# EXERCISE
Below are some records; retype all of them exactly.

[Opening DATA section]

Computed values

crystal	space group	case	method	surface energy per unit area [J/m2]
hafnium iron silicide (HfFe₂Si₂)	Pbcm, #57	(001) surface	r2SCAN meta-GGA	1.91
copper cadmium gallium sulfide (CuCdGaS₃)	C222₁, #20	(011) surface	r2SCAN meta-GGA	0.50
TiMo3	Immm	(001) surface	r2SCAN meta-GGA	2.87
TcCoAl	I4mm	(103) surface	r2SCAN meta-GGA	2.18
BaSeO4	Pnma	(001) surface	r2SCAN meta-GGA	0.40
barium copper germanide (BaCu₂Ge)	Pmmn, #59	(101) surface	r2SCAN meta-GGA	0.73
TiMo₅ intermetallic	C2/m, #12	(100) surface	r2SCAN meta-GGA	3.10
CaAuIn intermetallic	Pnma, #62	(101) surface	r2SCAN meta-GGA	0.76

[Closing DATA section]

# WRITTEN REPLY
Computed values

crystal	space group	case	method	surface energy per unit area [J/m2]
hafnium iron silicide (HfFe₂Si₂)	Pbcm, #57	(001) surface	r2SCAN meta-GGA	1.91
copper cadmium gallium sulfide (CuCdGaS₃)	C222₁, #20	(011) surface	r2SCAN meta-GGA	0.50
TiMo3	Immm	(001) surface	r2SCAN meta-GGA	2.87
TcCoAl	I4mm	(103) surface	r2SCAN meta-GGA	2.18
BaSeO4	Pnma	(001) surface	r2SCAN meta-GGA	0.40
barium copper germanide (BaCu₂Ge)	Pmmn, #59	(101) surface	r2SCAN meta-GGA	0.73
TiMo₅ intermetallic	C2/m, #12	(100) surface	r2SCAN meta-GGA	3.10
CaAuIn intermetallic	Pnma, #62	(101) surface	r2SCAN meta-GGA	0.76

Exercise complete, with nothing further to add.